How many lines of the entries hold the string "Result"? Reply with the number alone.

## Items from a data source
/---

Compound; Space group; Case; Functional; Result
GeSi3O8; P3m1; -; HSE06@PBE; computed bandgap energy 6.71 eV
B2 CoAl; Pm-3m; -; MS2; "density of electronic states g(E) within roughly 0.2 eV on either side of the Fermi level 0.324 states/eV per atom; average electron speed at the Fermi level 3.018 10⁵ m/s"
Bi2Al4O9; Pbam; +1% biaxial strain in the (001) plane; DFT (PBEsol); "strain energy per atom 1.494 meV/atom; mean in-plane normal stress in the tension-positive convention 2.303 GPa"
RuTiSi4; R-3m; with the lattice vectors of RuCoSi4; DFT (PBEsol); "mean nearest-neighbor separation 2.330 angstrom; ⟨d⟩ from the Ti site to its 8 NNs 2.428 angstrom"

Formula, System, Theory, Remark, Result
GaAs (gallium arsenide), "gallium–arsenic divacancy, charge -1, spin 1/2, about Cs symmetry, nucleus: Ga with 3 As at 2.40 to 2.41 Å, 4.24 Å from the atom with the most spin, mean of 2 alike", DFT-HSE06, this charge is never the stable one; the isotropic part lacks core polarization, ⁶⁹Ga principal hyperfine coupling constant (smallest in magnitude) 7.51 MHz; intermediate-magnitude principal value of the ⁶⁹Ga hyperfine tensor 7.86 MHz; ⁶⁹Ga A-tensor eigenvalue of largest magnitude 46.6 MHz
[Bi(C2H3O2)(H2O)6]²⁺ dissolved in water, "dodecahedral, singlet, ligand bound by 2 carboxyl O; ligand, in any protonation state: acetate", B3LYP-D4/C-PCM with no outer waters, -, bond distance from bismuth to the nearest carboxyl oxygen of the ligand 2.410 Å; maximum Bi–O(carboxyl) bond distance 2.479 Å; min. Bi–water bond length 2.485 Å; maximum Bi–O(water) bond length 2.638 Å
"monoclinic Hf0.5Zr0.5O2, space group P21/c, with Ge substituted on 3.12% of the cation sublattice", "stress-free, Zr16Hf15GeO64 SQS supercell, one configuration", HSE06 on r2SCAN+rVV10 geometries, not checked against measurements, relative energy with respect to the ferroelectric Pca2_1 phase -63.0 meV per formula unit
amorphous In-Ga-Zn oxide (In:Ga:Zn = 3:1:1), "O atom (of a hydroxyl; neighbours In at 2.25 Å (which has 6 O), In at 2.37 Å (6 O); H at 0.968 Å; 0.97 Å from the defect) at interstitial H (charge -1; as a hydroxyl; nearest metals In at 2.7 Å, In at 2.7 Å, In at 3.0 Å, In at 3.3 Å and In at 3.5 Å)", HSE06 ΔSCF on r2SCAN geometries, "a learned potential made the glass; it may ionize in a larger cell; metals trap two of the electrons, and in HSE06 such forms are almost never as stable as charge +1; without the cell's charged background, about 0.2 eV higher per unit of positive charge", O 1s core-level shift (CLS) from the mean O binding energy in the pristine film 0.79 eV
Si, "substitutional W atom, net magnetization 2 μB (q = 0), 1 μB (q = -1)", DFT-r2SCAN, one charge would lose its carrier to a band; such values missed their lab check, "relaxation energy in charge state 0, from the equilibrium geometry of charge state -1 0.04 eV; Huang–Rhys factor S for relaxation in charge state 0 from the geometry of charge state -1 1.2; effective vibrational energy ħΩ of the charge 0 state along the 0/-1 configuration coordinate 34 meV; relaxation energy in charge state -1, from the equilibrium geometry of charge state 0 0.04 eV; Huang–Rhys factor S for relaxation in charge state -1 from the geometry of charge state 0 1.2; effective vibrational energy ħΩ of the charge -1 state along the 0/-1 configuration coordinate 34 meV"
O-vacancy defect near the interface between SiO2 and GaN(1-100), "distance to interface 2 = 1.4 Å, in a-SiO2, Si coordination number 2", DFT-HSE06, one site in one model; a metastable level; this method missed its lab check, "Fermi level position above the GaN VBM where the stable charge state changes between +2 and +1 2.02 eV; thermodynamic transition level (+2/+1), energy below the conduction band edge of GaN 1.19 eV; Et − Ev (+2/+1), a-SiO2 3.25 eV; Ec − E(+2/+1), amorphous SiO2 4.22 eV; Fermi level position above the GaN VBM where the stable charge state changes between +1 and 0 1.17 eV; thermodynamic transition level (+1/0), energy below the conduction band edge of GaN 2.04 eV"
gas-phase dissociative ionization e⁻ + MoCp(CO)2(NO) → MoCp(CO)(NO) + CO⁺ + 2 e⁻, -, PBE0-D3(BJ)//ωB97X-D3(BJ), not checked against measurements, thermochemical threshold Eth(0 K) 16.32 eV
aqueous-phase reaction of H2F3⁻ with Si(SiH3)F2-SiH3 (Si cluster model) that breaks the Si-Si bond, "1 M etchant, 3 more waters treated explicitly, associative channel", r2SCAN-D4/SMD//B3LYP-D4, "this method missed its lab check; rough, as its top isn't a saddle", "activation free energy at 25 °C (largest rise from the reactants or any earlier minimum) 66.2 kJ/mol; log10 k (Eyring, per bond, k in s⁻¹, 25 °C, 1 M etchant) 1.2"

\---

## FINISHED EXERCISE
2